◆ TASK
Scan the entries and state how many lines contain "hybrid". Write no other text.
[DATA FOR THE TASK Boundary: Start]
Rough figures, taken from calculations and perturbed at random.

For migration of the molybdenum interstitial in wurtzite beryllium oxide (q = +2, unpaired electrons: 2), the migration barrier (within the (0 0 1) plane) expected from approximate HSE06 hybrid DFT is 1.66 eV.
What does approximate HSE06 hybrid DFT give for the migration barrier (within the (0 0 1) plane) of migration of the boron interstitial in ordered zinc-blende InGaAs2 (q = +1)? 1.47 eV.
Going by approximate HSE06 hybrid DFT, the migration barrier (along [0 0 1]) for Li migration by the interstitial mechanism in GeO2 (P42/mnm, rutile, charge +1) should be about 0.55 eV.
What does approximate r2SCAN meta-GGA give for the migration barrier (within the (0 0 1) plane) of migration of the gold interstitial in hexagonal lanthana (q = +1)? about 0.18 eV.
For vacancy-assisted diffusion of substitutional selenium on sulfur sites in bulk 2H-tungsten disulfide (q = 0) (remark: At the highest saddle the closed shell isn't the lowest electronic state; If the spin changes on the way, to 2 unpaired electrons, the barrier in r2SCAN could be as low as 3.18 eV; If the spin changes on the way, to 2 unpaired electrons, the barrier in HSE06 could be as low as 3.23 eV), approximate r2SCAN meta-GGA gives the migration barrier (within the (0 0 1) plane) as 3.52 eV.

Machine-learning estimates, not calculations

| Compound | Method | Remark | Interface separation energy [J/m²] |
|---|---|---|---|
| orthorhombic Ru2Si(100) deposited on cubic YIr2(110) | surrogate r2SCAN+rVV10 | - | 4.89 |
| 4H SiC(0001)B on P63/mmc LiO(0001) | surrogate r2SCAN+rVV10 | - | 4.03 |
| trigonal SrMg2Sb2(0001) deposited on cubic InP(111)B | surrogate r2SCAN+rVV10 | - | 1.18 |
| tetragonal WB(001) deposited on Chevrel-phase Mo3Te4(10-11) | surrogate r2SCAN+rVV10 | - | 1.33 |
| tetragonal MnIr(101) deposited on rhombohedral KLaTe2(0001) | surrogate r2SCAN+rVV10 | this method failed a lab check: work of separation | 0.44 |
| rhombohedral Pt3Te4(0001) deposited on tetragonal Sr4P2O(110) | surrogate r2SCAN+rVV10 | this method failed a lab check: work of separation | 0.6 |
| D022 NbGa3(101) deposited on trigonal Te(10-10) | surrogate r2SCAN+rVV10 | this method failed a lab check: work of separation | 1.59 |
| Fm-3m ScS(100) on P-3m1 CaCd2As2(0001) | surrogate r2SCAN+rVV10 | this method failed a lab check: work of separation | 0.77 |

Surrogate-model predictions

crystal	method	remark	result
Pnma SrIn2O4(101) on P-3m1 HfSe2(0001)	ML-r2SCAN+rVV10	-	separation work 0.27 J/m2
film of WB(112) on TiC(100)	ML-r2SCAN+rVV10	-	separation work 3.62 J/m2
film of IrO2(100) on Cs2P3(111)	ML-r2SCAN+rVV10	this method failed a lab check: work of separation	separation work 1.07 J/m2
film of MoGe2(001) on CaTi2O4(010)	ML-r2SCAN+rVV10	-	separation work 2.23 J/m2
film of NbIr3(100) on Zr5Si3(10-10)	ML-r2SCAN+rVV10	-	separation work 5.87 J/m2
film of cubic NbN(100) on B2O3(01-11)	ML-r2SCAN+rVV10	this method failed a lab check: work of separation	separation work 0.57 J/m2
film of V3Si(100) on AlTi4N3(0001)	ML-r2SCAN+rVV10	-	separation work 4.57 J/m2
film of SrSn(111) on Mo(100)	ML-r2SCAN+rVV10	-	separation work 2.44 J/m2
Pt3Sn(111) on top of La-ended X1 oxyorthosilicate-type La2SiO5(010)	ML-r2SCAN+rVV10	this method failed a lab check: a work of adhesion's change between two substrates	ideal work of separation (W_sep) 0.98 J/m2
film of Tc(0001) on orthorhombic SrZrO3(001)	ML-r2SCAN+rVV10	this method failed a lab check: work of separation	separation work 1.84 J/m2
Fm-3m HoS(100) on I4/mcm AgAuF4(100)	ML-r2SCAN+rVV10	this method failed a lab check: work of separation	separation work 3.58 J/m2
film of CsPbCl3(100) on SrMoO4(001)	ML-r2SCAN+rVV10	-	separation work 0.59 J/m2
[DATA FOR THE TASK Boundary: End]
◆ TASK RESPONSE
3